-- BRIEF --
Nothing outside the range below should be printed. Output exactly the lines from the line with "of 1.18 eV." to the line with "of 1.83 eV.", both included.

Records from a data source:
###

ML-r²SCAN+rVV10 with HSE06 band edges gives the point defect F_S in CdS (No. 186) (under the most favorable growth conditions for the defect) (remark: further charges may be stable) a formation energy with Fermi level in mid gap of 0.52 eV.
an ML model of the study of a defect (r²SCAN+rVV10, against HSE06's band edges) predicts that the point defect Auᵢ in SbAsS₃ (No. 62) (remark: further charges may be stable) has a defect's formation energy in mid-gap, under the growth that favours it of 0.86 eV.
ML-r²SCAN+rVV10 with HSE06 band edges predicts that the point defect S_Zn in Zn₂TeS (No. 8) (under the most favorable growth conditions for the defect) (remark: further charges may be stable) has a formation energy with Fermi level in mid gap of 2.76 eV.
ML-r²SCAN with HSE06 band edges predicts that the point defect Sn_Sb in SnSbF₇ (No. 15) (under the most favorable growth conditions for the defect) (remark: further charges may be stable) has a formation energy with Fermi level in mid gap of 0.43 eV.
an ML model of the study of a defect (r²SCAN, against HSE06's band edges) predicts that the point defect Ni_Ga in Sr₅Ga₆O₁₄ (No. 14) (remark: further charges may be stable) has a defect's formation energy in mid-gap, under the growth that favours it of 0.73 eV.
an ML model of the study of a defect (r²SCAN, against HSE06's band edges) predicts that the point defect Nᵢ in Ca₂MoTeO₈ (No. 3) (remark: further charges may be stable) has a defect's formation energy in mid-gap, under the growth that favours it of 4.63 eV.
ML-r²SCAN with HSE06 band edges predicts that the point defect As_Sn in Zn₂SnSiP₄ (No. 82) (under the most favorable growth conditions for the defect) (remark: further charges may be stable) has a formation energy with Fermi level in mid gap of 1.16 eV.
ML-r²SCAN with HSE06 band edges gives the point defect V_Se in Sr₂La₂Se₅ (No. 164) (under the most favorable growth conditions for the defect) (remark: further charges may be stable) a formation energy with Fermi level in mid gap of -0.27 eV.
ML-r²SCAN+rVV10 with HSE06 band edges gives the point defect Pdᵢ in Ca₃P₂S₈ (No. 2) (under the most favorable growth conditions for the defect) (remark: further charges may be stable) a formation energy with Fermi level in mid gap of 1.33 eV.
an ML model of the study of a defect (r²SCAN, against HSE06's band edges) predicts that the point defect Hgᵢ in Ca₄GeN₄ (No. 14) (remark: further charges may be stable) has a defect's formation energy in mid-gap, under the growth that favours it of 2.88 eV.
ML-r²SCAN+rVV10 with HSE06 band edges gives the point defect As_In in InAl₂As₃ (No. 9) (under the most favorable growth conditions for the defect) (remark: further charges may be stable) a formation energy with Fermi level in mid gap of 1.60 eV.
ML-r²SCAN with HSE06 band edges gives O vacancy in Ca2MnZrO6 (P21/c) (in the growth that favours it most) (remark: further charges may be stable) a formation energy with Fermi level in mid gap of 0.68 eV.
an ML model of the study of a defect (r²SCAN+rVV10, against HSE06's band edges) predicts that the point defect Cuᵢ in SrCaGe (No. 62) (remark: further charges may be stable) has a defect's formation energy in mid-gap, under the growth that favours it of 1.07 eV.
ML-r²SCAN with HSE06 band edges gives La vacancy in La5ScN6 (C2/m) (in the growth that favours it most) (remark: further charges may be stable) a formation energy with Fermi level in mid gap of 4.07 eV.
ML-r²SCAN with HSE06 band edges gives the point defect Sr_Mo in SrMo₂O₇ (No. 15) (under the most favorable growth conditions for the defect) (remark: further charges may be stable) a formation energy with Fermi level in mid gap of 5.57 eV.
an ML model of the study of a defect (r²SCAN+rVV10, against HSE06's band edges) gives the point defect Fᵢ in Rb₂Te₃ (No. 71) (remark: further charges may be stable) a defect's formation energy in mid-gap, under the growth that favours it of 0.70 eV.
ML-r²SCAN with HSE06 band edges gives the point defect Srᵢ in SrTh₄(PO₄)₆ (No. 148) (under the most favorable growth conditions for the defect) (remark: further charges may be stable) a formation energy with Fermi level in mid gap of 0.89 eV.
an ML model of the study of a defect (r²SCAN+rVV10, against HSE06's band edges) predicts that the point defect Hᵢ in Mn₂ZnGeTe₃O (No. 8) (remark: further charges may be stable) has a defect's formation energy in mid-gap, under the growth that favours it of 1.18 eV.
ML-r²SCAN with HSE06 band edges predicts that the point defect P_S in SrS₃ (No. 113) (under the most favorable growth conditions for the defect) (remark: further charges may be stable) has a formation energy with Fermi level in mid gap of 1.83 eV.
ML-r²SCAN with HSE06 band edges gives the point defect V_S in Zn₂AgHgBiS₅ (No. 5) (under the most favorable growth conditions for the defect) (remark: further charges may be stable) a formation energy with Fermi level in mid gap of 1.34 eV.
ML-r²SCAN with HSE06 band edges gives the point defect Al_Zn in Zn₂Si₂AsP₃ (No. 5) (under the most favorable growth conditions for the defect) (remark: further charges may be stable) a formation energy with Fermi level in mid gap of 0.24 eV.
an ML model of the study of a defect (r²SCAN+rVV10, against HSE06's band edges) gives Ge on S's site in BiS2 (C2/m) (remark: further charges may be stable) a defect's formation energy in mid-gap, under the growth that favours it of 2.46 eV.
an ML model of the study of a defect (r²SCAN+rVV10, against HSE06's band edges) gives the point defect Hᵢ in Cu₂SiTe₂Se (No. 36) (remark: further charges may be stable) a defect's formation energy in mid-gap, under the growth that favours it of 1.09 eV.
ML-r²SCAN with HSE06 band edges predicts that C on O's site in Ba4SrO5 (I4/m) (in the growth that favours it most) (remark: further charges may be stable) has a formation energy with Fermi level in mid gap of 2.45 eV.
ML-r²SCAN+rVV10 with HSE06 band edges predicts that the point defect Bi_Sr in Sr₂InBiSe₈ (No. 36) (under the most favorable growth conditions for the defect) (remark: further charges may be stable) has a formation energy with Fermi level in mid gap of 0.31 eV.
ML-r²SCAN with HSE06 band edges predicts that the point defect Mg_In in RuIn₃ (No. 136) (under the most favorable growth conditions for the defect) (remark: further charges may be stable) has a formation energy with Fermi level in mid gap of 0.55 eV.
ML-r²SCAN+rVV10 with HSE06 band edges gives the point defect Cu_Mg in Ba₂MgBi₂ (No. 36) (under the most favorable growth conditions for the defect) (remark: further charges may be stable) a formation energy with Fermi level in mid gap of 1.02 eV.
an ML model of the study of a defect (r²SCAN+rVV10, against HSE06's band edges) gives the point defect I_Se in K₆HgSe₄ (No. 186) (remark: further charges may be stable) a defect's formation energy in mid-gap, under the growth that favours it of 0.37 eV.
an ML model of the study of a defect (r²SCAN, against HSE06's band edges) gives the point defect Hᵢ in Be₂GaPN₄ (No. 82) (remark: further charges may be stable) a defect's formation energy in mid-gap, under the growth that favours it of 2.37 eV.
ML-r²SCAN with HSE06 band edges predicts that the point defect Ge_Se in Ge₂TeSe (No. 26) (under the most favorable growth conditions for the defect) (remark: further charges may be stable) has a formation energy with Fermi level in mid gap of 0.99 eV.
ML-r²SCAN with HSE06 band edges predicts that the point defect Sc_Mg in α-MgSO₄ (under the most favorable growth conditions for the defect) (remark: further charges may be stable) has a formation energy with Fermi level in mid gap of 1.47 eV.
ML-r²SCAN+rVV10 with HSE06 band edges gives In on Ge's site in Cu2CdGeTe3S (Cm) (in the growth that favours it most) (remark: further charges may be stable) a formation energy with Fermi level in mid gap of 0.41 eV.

###

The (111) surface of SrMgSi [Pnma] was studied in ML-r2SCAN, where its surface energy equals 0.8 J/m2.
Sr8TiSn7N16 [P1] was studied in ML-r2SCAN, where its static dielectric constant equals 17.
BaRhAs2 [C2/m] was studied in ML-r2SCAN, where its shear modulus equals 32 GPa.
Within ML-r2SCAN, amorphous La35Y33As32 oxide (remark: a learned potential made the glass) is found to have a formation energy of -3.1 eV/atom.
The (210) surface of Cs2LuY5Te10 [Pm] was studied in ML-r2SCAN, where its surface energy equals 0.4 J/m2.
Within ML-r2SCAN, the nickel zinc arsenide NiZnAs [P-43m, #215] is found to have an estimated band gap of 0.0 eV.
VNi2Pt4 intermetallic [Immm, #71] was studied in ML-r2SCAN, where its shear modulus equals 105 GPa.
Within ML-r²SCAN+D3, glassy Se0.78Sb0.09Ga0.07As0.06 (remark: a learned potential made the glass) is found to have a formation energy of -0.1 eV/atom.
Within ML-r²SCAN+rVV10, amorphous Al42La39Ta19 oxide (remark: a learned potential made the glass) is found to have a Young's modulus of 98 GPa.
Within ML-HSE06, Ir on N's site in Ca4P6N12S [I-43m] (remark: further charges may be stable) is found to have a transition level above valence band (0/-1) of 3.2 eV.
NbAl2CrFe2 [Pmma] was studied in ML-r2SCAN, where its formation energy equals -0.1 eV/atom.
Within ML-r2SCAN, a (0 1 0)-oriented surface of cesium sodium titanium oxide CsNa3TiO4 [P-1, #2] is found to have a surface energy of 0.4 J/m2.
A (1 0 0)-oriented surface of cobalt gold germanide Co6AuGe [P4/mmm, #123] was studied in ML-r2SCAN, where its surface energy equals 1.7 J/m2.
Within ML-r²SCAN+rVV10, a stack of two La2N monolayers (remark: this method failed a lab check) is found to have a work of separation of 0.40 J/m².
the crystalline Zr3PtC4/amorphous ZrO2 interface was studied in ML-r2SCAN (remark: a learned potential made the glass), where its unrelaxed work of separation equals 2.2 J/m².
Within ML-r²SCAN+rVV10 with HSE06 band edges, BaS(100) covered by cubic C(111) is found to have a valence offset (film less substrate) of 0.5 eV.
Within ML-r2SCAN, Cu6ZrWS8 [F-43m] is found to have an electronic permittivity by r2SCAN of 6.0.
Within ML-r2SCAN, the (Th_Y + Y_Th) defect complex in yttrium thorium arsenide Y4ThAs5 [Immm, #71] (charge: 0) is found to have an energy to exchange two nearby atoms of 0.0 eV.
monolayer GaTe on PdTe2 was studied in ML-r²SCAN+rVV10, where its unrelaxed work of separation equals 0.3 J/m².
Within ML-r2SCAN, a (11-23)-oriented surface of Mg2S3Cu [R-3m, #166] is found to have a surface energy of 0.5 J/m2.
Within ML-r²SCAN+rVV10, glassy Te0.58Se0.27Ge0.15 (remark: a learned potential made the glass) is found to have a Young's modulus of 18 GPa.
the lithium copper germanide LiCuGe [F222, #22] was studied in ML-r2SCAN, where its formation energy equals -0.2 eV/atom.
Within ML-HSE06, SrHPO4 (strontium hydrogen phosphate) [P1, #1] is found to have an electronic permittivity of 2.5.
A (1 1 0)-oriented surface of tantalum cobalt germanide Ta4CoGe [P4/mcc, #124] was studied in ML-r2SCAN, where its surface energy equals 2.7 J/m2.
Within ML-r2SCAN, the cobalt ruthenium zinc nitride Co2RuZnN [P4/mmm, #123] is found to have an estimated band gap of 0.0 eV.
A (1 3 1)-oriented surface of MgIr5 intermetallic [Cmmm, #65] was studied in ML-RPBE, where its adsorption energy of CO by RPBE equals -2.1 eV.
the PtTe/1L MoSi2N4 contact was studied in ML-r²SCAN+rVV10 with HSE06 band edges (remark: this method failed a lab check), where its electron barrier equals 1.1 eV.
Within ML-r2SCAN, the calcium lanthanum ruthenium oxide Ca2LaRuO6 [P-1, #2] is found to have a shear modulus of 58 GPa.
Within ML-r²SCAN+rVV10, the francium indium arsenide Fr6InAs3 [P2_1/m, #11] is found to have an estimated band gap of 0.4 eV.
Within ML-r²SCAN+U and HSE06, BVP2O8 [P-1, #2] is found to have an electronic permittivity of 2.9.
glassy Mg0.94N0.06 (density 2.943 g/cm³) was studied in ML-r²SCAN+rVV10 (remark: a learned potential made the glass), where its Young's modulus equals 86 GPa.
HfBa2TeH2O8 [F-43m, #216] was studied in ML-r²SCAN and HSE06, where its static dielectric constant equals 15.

###

-- YOUR RESPONSE --
an ML model of the study of a defect (r²SCAN+rVV10, against HSE06's band edges) predicts that the point defect Hᵢ in Mn₂ZnGeTe₃O (No. 8) (remark: further charges may be stable) has a defect's formation energy in mid-gap, under the growth that favours it of 1.18 eV.
ML-r²SCAN with HSE06 band edges predicts that the point defect P_S in SrS₃ (No. 113) (under the most favorable growth conditions for the defect) (remark: further charges may be stable) has a formation energy with Fermi level in mid gap of 1.83 eV.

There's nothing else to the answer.